- **Work required**
Lines below starting with the line with "surface plane, 6.0" and going on through the line with "band gap 4.7 eV" must be output exactly; the rest of the records must be left out.

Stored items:
crystal  space group  system  theory  remark  result  experiment
IrCoNiAl3  Amm2  (010) surface, 8.2 Å film  v2-sregTM  -  largest atomic spin magnetic moment 0.962 μ_B  -
Ca3SiO  Imma, orthorhombic  arsenic replacing oxygen, 1 of 6 replaced  r²SCAN+D3(BJ)-ATM  -  substitution energy E_sub 6.89 eV  -
W4NbTa  P-1, triclinic  -  PET-OMAD-S (machine-learned potential)  -  atomic volume 16.3 Å3/atom  -
Zr2S  P-3m1, trigonal  -  GFN1-xTB (tight binding)  -  electronic DOS in a window of about ±0.4 eV centered on the Fermi energy 4.108 states/eV per atom  -
Cu4Au3Rh  C2/m, monoclinic  (100) surface plane, 6.0 Å thin film  N12  doubtful: it includes the strain energy of another functional's geometry  surface energy per unit area 1.48 J/m2  -
MnBa3Sb2O9  P-3m1, trigonal  bismuth replacing antimony, 1 of 4 replaced  PBEsol+DMFT  -  maximum long-time d-shell magnetic moment in the paramagnetic phase 4.765 μ_B; maximum equal-time d-shell moment 4.789 μ_B  -
TaLiO3  Cmcm, orthorhombic  fluorine replacing oxygen (next to 2 Li and 1 Ta), 1 of 18 replaced  HSE06@PBE  -  calculated maximum gap around the Fermi energy 4.283 eV; calculated energy gap between occupied and unoccupied states 0.993 eV; net spin magnetization integrated over the cell 1 μ_B; largest atomic spin magnetic moment 0.262 μ_B  undoped TaLiO3 (R3c): band gap 4.7 eV
TiTa3C4  I4/mmm, tetragonal  hafnium replacing titanium, 1 of 4 replaced  GGA-PBEsol  -  electronic DOS in a window of about ±0.4 eV centered on the Fermi energy 0.306 states/eV per atom  -
Cu2CdSnSe2Te2  Fmm2  As substituting for Te, 1 in 8  rev-vdW-DF2  doubtful: it includes the strain energy of another functional's geometry  substitution energy E_sub 0.56 eV  -
SnAu2BaS4  I222, orthorhombic  chlorine replacing sulfur, 1 of 16 replaced  HSE06 hybrid DFT  -  calculated energy gap between occupied and unoccupied states 0.903 eV; net spin magnetization integrated over the cell 1 μ_B; largest atomic spin magnetic moment 0.199 μ_B  -
BiLaCa2O6  R-3, rhombohedral  -  r2SCAN meta-GGA  -  calculated band gap 2.88 eV  -
monoclinic NbDyO4  -  -  r2SCAN meta-GGA  -  net magnetization 0.83 μB/atom  -
chalcopyrite ZnGeAs2  I-42d, tetragonal  tantalum replacing zinc, 1 of 8 replaced  r²SCANh  -  calculated energy gap between occupied and unoccupied states 0.000 eV  -
HfGa2-type Al2Ti  -  silver replacing titanium, 1 of 8 replaced  HSE06 hybrid DFT  -  electronic DOS in a window of about ±0.4 eV centered on the Fermi energy 0.321 states/eV per atom  -
RhZrAs  Pnma, orthorhombic  (010) surface plane, 5.9 Å thin film  r2SCAN meta-GGA  -  ⟨d_NN⟩ 2.528 Å; film thickness (nucleus to nucleus) 4.217 Å; minimum distance between any two atoms 2.317 Å  -
Al3P2Sb  Imm2, orthorhombic  neutral phosphorus monovacancy, cell size N_atoms = 54  AM05  -  calculated energy gap between occupied and unoccupied states 0.000 eV  -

- **Task answer**
Cu4Au3Rh  C2/m, monoclinic  (100) surface plane, 6.0 Å thin film  N12  doubtful: it includes the strain energy of another functional's geometry  surface energy per unit area 1.48 J/m2  -
MnBa3Sb2O9  P-3m1, trigonal  bismuth replacing antimony, 1 of 4 replaced  PBEsol+DMFT  -  maximum long-time d-shell magnetic moment in the paramagnetic phase 4.765 μ_B; maximum equal-time d-shell moment 4.789 μ_B  -
TaLiO3  Cmcm, orthorhombic  fluorine replacing oxygen (next to 2 Li and 1 Ta), 1 of 18 replaced  HSE06@PBE  -  calculated maximum gap around the Fermi energy 4.283 eV; calculated energy gap between occupied and unoccupied states 0.993 eV; net spin magnetization integrated over the cell 1 μ_B; largest atomic spin magnetic moment 0.262 μ_B  undoped TaLiO3 (R3c): band gap 4.7 eV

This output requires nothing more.